*Work item*
Begin at the line containing "LaCu2Al2 (space group" in the entries below and end at the line containing "alpha-LaC2 | DFT"; transcribe that range exactly and nothing outside it.

*Recorded data*
━━━━

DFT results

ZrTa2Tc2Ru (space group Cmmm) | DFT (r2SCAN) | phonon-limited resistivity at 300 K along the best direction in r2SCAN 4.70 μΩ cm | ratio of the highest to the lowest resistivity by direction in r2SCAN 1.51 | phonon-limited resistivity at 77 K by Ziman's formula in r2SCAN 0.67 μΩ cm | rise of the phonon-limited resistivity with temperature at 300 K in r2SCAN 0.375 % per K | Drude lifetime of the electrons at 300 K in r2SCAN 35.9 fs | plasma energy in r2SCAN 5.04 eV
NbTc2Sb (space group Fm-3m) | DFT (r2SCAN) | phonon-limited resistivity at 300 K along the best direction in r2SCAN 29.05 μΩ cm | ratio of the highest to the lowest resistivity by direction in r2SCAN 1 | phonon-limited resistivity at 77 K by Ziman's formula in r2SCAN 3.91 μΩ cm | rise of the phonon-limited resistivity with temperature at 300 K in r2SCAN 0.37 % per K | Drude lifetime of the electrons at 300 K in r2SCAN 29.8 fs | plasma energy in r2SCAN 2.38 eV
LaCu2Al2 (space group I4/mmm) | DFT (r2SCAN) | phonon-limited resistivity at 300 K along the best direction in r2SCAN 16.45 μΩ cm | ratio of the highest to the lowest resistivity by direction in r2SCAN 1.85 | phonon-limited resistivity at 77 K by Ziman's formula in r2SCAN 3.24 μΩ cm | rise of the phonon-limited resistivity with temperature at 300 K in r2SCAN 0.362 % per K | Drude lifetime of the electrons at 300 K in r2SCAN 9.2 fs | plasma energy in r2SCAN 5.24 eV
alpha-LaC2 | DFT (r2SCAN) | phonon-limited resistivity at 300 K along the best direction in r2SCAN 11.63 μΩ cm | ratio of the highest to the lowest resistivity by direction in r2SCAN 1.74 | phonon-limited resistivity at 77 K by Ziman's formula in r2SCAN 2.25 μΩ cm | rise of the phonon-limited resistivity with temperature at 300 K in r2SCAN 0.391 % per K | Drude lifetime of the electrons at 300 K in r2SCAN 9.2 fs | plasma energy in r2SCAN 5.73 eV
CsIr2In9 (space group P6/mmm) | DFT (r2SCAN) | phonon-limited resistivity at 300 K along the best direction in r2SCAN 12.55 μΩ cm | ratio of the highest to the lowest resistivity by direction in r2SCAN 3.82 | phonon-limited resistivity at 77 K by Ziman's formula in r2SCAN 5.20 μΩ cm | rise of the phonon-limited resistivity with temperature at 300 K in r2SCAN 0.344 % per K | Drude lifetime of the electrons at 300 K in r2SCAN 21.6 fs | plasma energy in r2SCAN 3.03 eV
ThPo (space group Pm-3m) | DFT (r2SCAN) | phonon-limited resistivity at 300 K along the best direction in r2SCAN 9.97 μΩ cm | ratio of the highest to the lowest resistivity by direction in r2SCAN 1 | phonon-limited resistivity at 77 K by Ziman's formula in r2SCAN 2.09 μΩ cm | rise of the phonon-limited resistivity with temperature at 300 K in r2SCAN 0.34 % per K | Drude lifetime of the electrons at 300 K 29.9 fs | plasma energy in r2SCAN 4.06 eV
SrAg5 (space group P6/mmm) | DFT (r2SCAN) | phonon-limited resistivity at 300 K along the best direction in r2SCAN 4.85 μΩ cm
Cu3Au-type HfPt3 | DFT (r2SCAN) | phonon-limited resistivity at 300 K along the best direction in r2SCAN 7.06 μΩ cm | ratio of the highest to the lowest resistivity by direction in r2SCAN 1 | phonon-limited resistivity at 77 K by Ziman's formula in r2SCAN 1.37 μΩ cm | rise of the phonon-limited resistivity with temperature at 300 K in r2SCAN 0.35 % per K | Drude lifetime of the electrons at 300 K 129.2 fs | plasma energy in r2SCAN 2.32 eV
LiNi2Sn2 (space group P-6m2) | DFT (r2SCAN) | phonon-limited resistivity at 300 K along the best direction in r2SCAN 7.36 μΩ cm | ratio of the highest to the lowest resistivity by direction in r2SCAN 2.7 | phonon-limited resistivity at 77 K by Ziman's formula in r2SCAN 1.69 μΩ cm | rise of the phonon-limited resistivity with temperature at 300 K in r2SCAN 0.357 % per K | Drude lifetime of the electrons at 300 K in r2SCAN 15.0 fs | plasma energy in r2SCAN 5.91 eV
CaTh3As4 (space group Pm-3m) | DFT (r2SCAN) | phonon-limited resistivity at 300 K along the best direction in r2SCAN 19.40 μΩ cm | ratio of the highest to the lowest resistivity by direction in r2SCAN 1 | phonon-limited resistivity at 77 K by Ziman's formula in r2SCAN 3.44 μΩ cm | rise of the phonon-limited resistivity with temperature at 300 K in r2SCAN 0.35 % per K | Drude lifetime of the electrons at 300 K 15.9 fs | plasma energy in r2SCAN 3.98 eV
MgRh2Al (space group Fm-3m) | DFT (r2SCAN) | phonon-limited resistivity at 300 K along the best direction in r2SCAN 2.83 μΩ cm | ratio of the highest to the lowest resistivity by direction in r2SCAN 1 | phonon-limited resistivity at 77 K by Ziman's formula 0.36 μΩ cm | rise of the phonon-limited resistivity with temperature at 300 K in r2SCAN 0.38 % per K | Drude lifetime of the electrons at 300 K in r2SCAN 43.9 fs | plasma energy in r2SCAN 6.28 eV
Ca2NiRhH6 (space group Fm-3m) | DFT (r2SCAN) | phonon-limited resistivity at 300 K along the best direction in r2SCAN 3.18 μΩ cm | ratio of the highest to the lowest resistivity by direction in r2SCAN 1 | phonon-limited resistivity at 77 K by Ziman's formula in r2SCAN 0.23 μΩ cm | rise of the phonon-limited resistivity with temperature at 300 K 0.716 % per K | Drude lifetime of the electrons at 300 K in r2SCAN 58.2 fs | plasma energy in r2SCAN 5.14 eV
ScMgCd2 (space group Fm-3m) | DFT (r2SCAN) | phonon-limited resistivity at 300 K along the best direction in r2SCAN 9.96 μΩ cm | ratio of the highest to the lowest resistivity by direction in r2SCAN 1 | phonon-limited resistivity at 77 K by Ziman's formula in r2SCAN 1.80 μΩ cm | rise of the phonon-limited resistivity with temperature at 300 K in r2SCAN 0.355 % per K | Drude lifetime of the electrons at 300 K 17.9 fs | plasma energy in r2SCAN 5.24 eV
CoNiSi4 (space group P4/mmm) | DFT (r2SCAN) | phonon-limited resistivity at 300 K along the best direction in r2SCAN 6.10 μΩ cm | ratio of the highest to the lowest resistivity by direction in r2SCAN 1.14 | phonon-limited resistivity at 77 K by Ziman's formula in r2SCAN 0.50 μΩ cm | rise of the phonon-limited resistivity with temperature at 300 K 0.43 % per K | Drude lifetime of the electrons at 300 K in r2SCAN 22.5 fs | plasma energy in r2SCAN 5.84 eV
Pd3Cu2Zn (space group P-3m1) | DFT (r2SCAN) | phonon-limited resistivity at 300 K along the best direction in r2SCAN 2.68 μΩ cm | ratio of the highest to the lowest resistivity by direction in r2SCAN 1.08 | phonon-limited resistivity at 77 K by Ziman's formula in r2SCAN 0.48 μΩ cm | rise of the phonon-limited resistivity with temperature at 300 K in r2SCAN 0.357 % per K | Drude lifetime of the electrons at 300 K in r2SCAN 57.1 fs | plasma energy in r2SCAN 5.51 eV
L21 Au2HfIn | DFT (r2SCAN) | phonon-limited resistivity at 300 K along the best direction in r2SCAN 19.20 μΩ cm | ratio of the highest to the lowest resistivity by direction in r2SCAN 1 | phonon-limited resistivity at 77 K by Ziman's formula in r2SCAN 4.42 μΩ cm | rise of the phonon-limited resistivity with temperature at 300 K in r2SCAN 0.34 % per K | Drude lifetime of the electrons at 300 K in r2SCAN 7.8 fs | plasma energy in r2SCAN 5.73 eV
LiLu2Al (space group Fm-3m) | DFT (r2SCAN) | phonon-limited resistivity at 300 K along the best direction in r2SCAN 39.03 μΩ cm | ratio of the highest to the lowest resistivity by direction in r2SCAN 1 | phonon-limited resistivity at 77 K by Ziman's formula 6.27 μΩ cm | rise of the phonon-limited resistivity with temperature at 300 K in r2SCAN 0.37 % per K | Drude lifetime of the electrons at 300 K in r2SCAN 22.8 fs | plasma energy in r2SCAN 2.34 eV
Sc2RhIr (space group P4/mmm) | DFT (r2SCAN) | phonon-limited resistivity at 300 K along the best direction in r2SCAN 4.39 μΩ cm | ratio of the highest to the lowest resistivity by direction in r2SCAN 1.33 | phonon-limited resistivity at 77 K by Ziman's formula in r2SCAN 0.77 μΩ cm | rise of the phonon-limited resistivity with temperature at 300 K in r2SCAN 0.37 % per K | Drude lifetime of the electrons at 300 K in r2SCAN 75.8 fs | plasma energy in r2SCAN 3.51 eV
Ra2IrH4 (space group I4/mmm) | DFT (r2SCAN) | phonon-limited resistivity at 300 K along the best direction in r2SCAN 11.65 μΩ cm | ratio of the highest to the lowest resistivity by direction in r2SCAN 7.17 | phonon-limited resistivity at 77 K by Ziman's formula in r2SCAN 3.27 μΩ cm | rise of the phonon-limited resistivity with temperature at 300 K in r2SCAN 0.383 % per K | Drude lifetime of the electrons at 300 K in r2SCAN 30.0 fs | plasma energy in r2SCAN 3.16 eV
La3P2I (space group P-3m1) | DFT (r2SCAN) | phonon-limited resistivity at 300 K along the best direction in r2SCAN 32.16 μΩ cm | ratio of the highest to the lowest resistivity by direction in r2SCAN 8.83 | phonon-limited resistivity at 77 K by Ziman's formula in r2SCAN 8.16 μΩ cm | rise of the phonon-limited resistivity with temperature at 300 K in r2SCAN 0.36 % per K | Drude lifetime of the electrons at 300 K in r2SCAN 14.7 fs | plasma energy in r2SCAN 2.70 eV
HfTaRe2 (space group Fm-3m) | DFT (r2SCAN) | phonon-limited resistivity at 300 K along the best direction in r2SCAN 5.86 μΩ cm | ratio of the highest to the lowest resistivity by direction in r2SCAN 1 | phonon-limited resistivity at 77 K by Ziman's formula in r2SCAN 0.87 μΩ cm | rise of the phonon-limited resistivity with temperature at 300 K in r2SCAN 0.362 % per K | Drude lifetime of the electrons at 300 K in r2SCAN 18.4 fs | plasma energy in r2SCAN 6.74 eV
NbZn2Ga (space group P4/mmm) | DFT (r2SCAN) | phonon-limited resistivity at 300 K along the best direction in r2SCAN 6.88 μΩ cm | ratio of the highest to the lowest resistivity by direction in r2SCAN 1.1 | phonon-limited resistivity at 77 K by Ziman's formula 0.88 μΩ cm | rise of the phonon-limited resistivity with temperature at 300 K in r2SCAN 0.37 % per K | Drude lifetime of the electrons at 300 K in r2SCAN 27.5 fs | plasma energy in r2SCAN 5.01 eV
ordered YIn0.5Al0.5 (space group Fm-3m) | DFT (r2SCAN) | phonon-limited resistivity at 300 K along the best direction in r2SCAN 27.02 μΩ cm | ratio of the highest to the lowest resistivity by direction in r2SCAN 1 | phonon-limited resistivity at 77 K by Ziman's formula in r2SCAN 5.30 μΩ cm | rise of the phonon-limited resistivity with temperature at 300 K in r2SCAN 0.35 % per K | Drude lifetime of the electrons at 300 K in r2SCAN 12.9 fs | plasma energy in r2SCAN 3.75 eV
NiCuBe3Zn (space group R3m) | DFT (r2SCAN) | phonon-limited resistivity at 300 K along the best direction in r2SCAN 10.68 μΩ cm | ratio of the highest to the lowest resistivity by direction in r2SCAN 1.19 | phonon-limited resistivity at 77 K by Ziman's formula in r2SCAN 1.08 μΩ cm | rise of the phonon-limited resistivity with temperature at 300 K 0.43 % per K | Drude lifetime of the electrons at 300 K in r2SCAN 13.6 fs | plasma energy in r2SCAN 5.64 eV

━━━━

*Result for this task*
LaCu2Al2 (space group I4/mmm) | DFT (r2SCAN) | phonon-limited resistivity at 300 K along the best direction in r2SCAN 16.45 μΩ cm | ratio of the highest to the lowest resistivity by direction in r2SCAN 1.85 | phonon-limited resistivity at 77 K by Ziman's formula in r2SCAN 3.24 μΩ cm | rise of the phonon-limited resistivity with temperature at 300 K in r2SCAN 0.362 % per K | Drude lifetime of the electrons at 300 K in r2SCAN 9.2 fs | plasma energy in r2SCAN 5.24 eV
alpha-LaC2 | DFT (r2SCAN) | phonon-limited resistivity at 300 K along the best direction in r2SCAN 11.63 μΩ cm | ratio of the highest to the lowest resistivity by direction in r2SCAN 1.74 | phonon-limited resistivity at 77 K by Ziman's formula in r2SCAN 2.25 μΩ cm | rise of the phonon-limited resistivity with temperature at 300 K in r2SCAN 0.391 % per K | Drude lifetime of the electrons at 300 K in r2SCAN 9.2 fs | plasma energy in r2SCAN 5.73 eV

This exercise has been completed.